TASK DIRECTIONS: Locate, in the data below, the line that contains "energy 0.34 J/m²" and the line that contains "Properties predicted by"; reproduce exactly those two lines and every line between them, nothing more.

RECORDS FOR PROCESSING:
Crystal	Space group	System	Functional	Remark	Result
Be4Se3Te	#215	beryllium vacancy migration, ion charge: 2, path: the easiest	ML-HSE06 on a learned potential's paths	-	migration barrier 1.46 eV
Ba2AuInO4	P4/mmm	-	ML-HSE06	-	electronic permittivity 4.19
amorphous Ni73Bi18Ta9 oxide	-	-	ML-r²SCAN+rVV10	a learned potential made the glass	density 7.16 g/cm³
Sr3TiGe2O9	#164	-	ML-r2SCAN	-	energy of formation -2.82 eV per atom
amorphous germanium-silicon-arsenic-tellurium-sulfur (14 at.% Ge, 25 at.% Si, 12 at.% As, 27 at.% Te and 22 at.% S)	-	-	ML-r²SCAN+D3	a learned potential made the glass	formation energy -0.11 eV/atom
Al2FeGe2S8	#8	antisite sulfur on the germanium sublattice (S_Ge), in the growth limit that most favours this defect	ML-r²SCAN+rVV10 with HSE06 band edges	further charges may be stable	formation energy with Fermi level in mid gap 1.99 eV
AlAsSb (43.75% Sb)/GaAsSb (50% Sb), strained to GaAs0.8125P0.1875 (001)	-	-	ML-HSE06 + spin-orbit coupling	this method failed a lab check	hole barrier from the first layer into the second -0.52 eV
Sm2USe5	#62	T = 300 K	ML-r2SCAN	-	isotopically pure lattice thermal conductivity 1.64 W/(m K)
Re3B on SiGe(110)	-	-	ML-r²SCAN with HSE06 band edges	this method failed a lab check	electron barrier 0.62 eV
Li2Ac4Ti2Mn2RuO17	#6	-	ML-r²SCAN+U	-	shear modulus 84 GPa
Se in Rh at 550 K	-	-	ML-r2SCAN	-	free energy of segregation to grain boundaries -1.12 eV
cubic Co3O4	-	-	ML-r²SCAN+U	without LO-TO splitting	top optical phonon 705 cm⁻¹
a-Nd0.7B0.3O1.5 gate dielectric on InAs	-	-	ML-r²SCAN with hybrid band edges	a learned potential made the glass; this method failed a lab check; 4f levels left out	electron barrier 3.58 eV
KCu4Au4(120)	#65	-	ML-r²SCAN+rVV10	-	work function 3.83 eV
Hg8Mg3CuTe12(100)	#1	-	ML-r²SCAN+rVV10	-	surface energy 0.34 J/m²
NaCuGa2Te4	I-42m	-	ML-r2SCAN	-	electronic permittivity by r2SCAN 9.8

Properties predicted by machine learning for materials that may not exist (not first-principles results):

When Si on B's site in BN in P63/mmc is calculated with ML-r2SCAN+rVV10 with HSE06 band edges (remark: further charges may be stable), the transition level above valence band (0/-1) is 3.52 eV.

A fitted model's guesses for known or invented materials (not calculations).

CaBa₃Ge₂O₆ (P3̄m1), for T = 300 K by ML-r2SCAN => 90% quantile of the κ_L-weighted phonon frequency distribution 196 1/cm
Zn₁₂Lu₃SbSe₁₆Cl₄ (P2₁), for T = 300 K by ML-r2SCAN+rVV10 => 90% quantile of the κ_L-weighted phonon frequency distribution 77 1/cm
CdLi₂SiO₄ (Pmn2₁), for T = 300 K by ML-r2SCAN => 90% quantile of the κ_L-weighted phonon frequency distribution 163 1/cm
Sn₄CdBaGeO₉ (Pmm2), for T = 300 K by ML-r2SCAN => 90% quantile of the κ_L-weighted phonon frequency distribution 189 1/cm
SrCa2Al4Se2S8 (C2), at 300 K by ML-r2SCAN+rVV10 => 90% quantile of the κ_L-weighted phonon frequency distribution 198 1/cm
CuFSeGe (R3m), for T = 300 K by ML-r2SCAN => 90% quantile of the κ_L-weighted phonon frequency distribution 97 1/cm
clinopyroxene MnNaGe₂O₆, for T = 300 K by ML-r2SCAN+U => 90% quantile of the κ_L-weighted phonon frequency distribution 214 1/cm
ZrAg₂Cs₂Te₄ (C222), for T = 300 K by ML-r2SCAN+rVV10 => 90% quantile of the κ_L-weighted phonon frequency distribution 54.6 1/cm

crystal & method & remark & work of separation [J/m²] \\
\hline
silica (001) [I-42d]/mercuric iodide (001) interface & ML-r2SCAN+rVV10 & this method failed a lab check & 0.7 \\
dicobalt silicide (100)/boron subphosphide (10-11) interface & ML-r2SCAN+rVV10 & this method failed a lab check & 4.3 \\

LaMg (100) on calcium scandate (001) by ML-r2SCAN+rVV10 (remark: this method failed a lab check) → work per unit area to separate the interface into two free surfaces 1.3 J/m2
a-Zn0.8B0.2O1.1/AlGaAs2 interface by ML-r2SCAN with hybrid band edges (remark: a learned potential made the glass; this method failed a lab check) → electron barrier height -0.6 eV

* La2RhNiGe4 (Amm2), (010) surface: ML-r²SCAN workfunction 3.93 eV
* tetragonal Ba2ZnTcSe6 (#87), (110) facet: ML-r²SCAN workfunction 4.24 eV
* P63mc AlN(10-10) on Pnnm RuP2(001): ML-r2SCAN+rVV10 (remark: this method failed a lab check) interface separation energy 2.20 J/m^2
* Ta3Mo (Pmma): ML-r²SCAN ω<sub>p</sub> 6.62 eV
* rhombohedral Bi<sub>3</sub>Mg<sub>2</sub>PN<sub>2</sub> (R3m, no. 160): ML-r2SCAN+rVV10 ω<sub>p</sub> 5.02 eV
* monoclinic samarium chromium carbide (Sm<sub>2</sub>Cr<sub>2</sub>C<sub>3</sub>) (C2/m, no. 12): ML-r²SCAN shear modulus 69 GPa
* Cd2Cu2ReAsBr7 (P2/m): ML-r2SCAN and r2SCAN+rVV10 ε<sub>∞</sub> 5.50
* monoclinic Fe<sub>4</sub>In<sub>4</sub>ZnMg<sub>3</sub>Se<sub>8</sub>S<sub>8</sub> (C2, no. 5): ML-HSE06 estimated energy band gap 2.13 eV
* NiIrCu2 (P4mm): ML-r²SCAN intrinsic resistivity at 300 K 9.1 μΩ-cm
* Ru<sub>3</sub>Cr/hafnium oxide stack: ML-r²SCAN (remark: a learned potential made the glass) rigid work of separation 2.24 J/m^2
* triclinic C<sub>14</sub>H<sub>14</sub>N<sub>4</sub>O<sub>2</sub> (P-1, no. 2): ML-r2SCAN+rVV10 (remark: without LO-TO splitting) highest-frequency Γ mode without LO–TO splitting 3329 cm^-1
* monoclinic CaAl(HPO<sub>4</sub>)(PO<sub>4</sub>)·2H<sub>2</sub>O (P2<sub>1</sub>, no. 4), (001) facet: ML-r2SCAN+rVV10 ionization potential (IP) 7.49 eV
* rhombohedral AlZnPS (R3m, no. 160): ML-HSE06, on the structure from r2SCAN optical dielectric constant ε<sub>∞</sub> calculated with HSE06 6.15
* trigonal In<sub>2</sub>ZnAs<sub>2</sub>Te (P3m1, no. 156): ML-r2SCAN+rVV10 estimated energy band gap 0.35 eV
* monoclinic GeSeS (C2/m, no. 12): ML-r2SCAN and r2SCAN+rVV10 ε(0) 7.8
* Pnma GdAlO3(100) on P42/mnm RuIn3(001), fit 3: ML-r2SCAN+rVV10 (remark: this method failed a lab check) interface separation energy 0.94 J/m^2
* xenon (111) (Fm-3m)/yttrium tantalate (010) (P2/c) interface: ML-r2SCAN+rVV10 with HSE06 band edges VBO (Xe − YTaO<sub>4</sub>) 0.45 eV
* orthorhombic scandium iron carbide (Sc<sub>2</sub>FeC<sub>3</sub>) (Immm, no. 71): ML-r²SCAN formation energy -0.40 eV per atom
* Ca4CdTe5 (I4/mmm), at 300 K: ML-r2SCAN+rVV10 isotopically pure κ<sub>ph</sub> 3.23 W/m-K
* InAs/Al0.75Ga0.25As0.3125Sb0.6875 on AlAs(110): ML-HSE06 + SOC (remark: this method failed a lab check) CBO (Al<sub>0.75</sub>Ga<sub>0.25</sub>As<sub>0.3125</sub>Sb<sub>0.6875</sub> − InAs) 0.59 eV
* LaInAl (Pnma), (001) surface: ML-r²SCAN workfunction 3.11 eV
* Sb (C2/m), dilute Nb solute: ML-r2SCAN+rVV10 E<sub>sol</sub> relative to the pure solute element 1.28 eV
* monoclinic strontium carbide (Sr<sub>5</sub>C<sub>3</sub>) (C2/m, no. 12), (100) facet: an ML model of the study of adsorption in HSE06 (starting from r2SCAN+rVV10's structures) HSE06-calculated hydrogen adsorption energy ΔE_H -0.83 eV
* Ag2MgSn2Cl8 (P-1): ML-r2SCAN+rVV10 effective mass of electrons 1.01 m₀
* tetragonal Sr<sub>18</sub>CaCoSiPd<sub>2</sub> (I4mm, no. 107): ML-r²SCAN shear modulus 9.3 GPa
* amorphous Pb48Sn9Sb4Te39: ML-r2SCAN with HSE06's shift (remark: a learned potential made the glass; this method failed a lab check) estimated optical band gap E<sub>g</sub> from the Tauc plot 0.72 eV
* Pm-3m BaZrO3(100) on I-42d SiO2(001): ML-r2SCAN+rVV10 (remark: this method failed a lab check) interface separation energy 2.09 J/m^2
* hexagonal Ba-Mg-In compound Ba<sub>2</sub>Mg<sub>6</sub>In (P6/mmm, no. 191): ML-r²SCAN formation energy -0.12 eV per atom
* Hf2CH2 (P-3m1), (0001) surface: ML-r²SCAN workfunction 3.54 eV
* rhombohedral HfTiSi<sub>4</sub>Pd<sub>2</sub>Rh<sub>2</sub> (R3m, no. 160), (0001) facet: ML-r²SCAN workfunction 4.49 eV
* monoclinic C<sub>8</sub>H<sub>8</sub>FNO<sub>2</sub> (P2<sub>1</sub>, no. 4): ML-r2SCAN+rVV10 effective mass of electrons 5.9 m₀
* divanadium carbide/aluminum nitride (000-1) metal-semiconductor junction: ML-r²SCAN γ<sub>int</sub> 2.97 J/m^2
# A fitted model's guesses for real and hypothetical materials (not first-principles results)

Calculations on Na2Ta3AsRuN2 (P6_3/mmc) with ML-r²SCAN yield a ħω_p of 3.49 eV. With ML-r²SCAN, we obtain for Sc2IrSi (P4/mmm) a ħω_p of 4.60 eV. Calculations on Pt3MoIn6Nb2Zr4 (Pm) with ML-r²SCAN yield a ħω_p of 2.33 eV. Calculations on CoFeMg2Ge2 (Ibam) with ML-r²SCAN yield a ħω_p of 1.99 eV. Calculations on Ti3Li9Si3GeN8 (P6_3/mmc) with ML-r²SCAN yield a ħω_p of 2.79 eV. Calculations on La4Os2Br5 (Immm) with ML-r²SCAN+rVV10 yield a ħω_p of 1.34 eV. With ML-r²SCAN, we obtain for Lu3Sc2S7 (C2/m) a ħω_p of 2.28 eV. Calculations on ZnRu14Cr (Cmmm) with ML-r²SCAN yield a ħω_p of 4.77 eV.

Learned estimates of DFT results for possibly hypothetical materials (not first-principles results)

Q: What does ML-hybrid DFT (HSE06) give for CaScAlGeO6 in C2?
A: The electronic dielectric constant is 3.15.

Task: estimate the ML-HSE06+SOC result for MgSe0.0625Te0.9375/Al0.875Ga0.125Sb on In0.25Al0.75Sb(001) (remark: this method failed a lab check).
Answer: ΔE_v (MgSe0.0625Te0.9375 relative to Al0.875Ga0.125Sb) -1.29 eV

Task: estimate the ML-r2SCAN+rVV10 result for amorphous Mg36Ir9C55 (at.%, ρ = 1.807 g/cm³) (remark: a learned potential made the glass).
Answer: formation energy relative to the pure elements 0.26 eV/atom

Q: What does ML-r2SCAN+rVV10 give for amorphous Al2O3–PbO–Nb2O5 (45.5 mol% Al2O3, 48.5 mol% PbO, 6.1 mol% Nb2O5) (remark: a learned potential made the glass)?
A: The mass density is 5.32 g/cc.

Task: estimate the ML-r2SCAN+rVV10 result for PtRu2 in P63/mmc, hexagonal.
Answer: E_f 0.00 eV/atom

Task: estimate the ML-HSE06+SOC result for the interface of Ge with In0.0625Al0.125Ga0.8125As, pseudomorphic on Si(001) (remark: this method failed a lab check).
Answer: ΔE_v (Ge relative to In0.0625Al0.125Ga0.8125As) 0.64 eV

Q: What does ML-r2SCAN+rVV10 give for a neutral missing S atom (VS) in Cu3TbS3 in P31c, trigonal (S-rich)?
A: The defect formation enthalpy ΔH_f is 3.26 eV.

Q: What does ML-hybrid DFT (HSE06) give for Cl substituting for C (ClC) in SiC (carborundum) in P3m1, trigonal (remark: further charges may be stable)?
A: The acceptor ionization energy (0/−1) is 2.80 eV.

Q: What does ML-hybrid DFT (HSE06) give for the (110) surface of CuSO4 in Pnma (from the bulk band edges)?
A: The E_vac − E_VBM is 9.30 eV.

Q: What does ML-DFT (r2SCAN) give for WCo3N4 (010) in Pmn21, orthorhombic?
A: The E_vac − E_VBM is 4.73 eV.

Q: What does ML-DFT (PBEsol) give for YAcSi in I4/mmm, tetragonal?
A: The ρ(300 K) is 100 micro-ohm cm.

Q: What does ML-DFT (r2SCAN) give for P and S on each other's sites in Ba2P2S6 in P21/c (charge: 0)?
A: The formation energy of a close antisite pair is 4.30 eV.

Q: What does an ML model of a dielectric-dependent hybrid+SOC give for K0.5Ag0.5TaO3/SrHfO3 on SrTiO3(001) (remark: this method failed a lab check)?
A: The ΔE_v (K0.5Ag0.5TaO3 relative to SrHfO3) is 0.62 eV.

Q: What does an ML model of a dielectric-dependent hybrid+SOC give for BaTiO3/K0.5Ag0.5Ta0.5Nb0.5O3 on KTaO3(001) (remark: this method failed a lab check)?
A: The ΔE_c (K0.5Ag0.5Ta0.5Nb0.5O3 relative to BaTiO3) is -0.10 eV.

Q: What does ML-DFT (r2SCAN) give for Pd5RhLa (112) in P4/mmm, tetragonal?
A: The surface energy is 1.32 J m⁻².

Q: What does ML-DFT (r2SCAN) give for Sn5Pt3Y2 in Cmc21, orthorhombic?
A: The estimated band gap is 0.00 eV.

YOUR SOLUTION:
Hg8Mg3CuTe12(100)	#1	-	ML-r²SCAN+rVV10	-	surface energy 0.34 J/m²
NaCuGa2Te4	I-42m	-	ML-r2SCAN	-	electronic permittivity by r2SCAN 9.8

Properties predicted by machine learning for materials that may not exist (not first-principles results):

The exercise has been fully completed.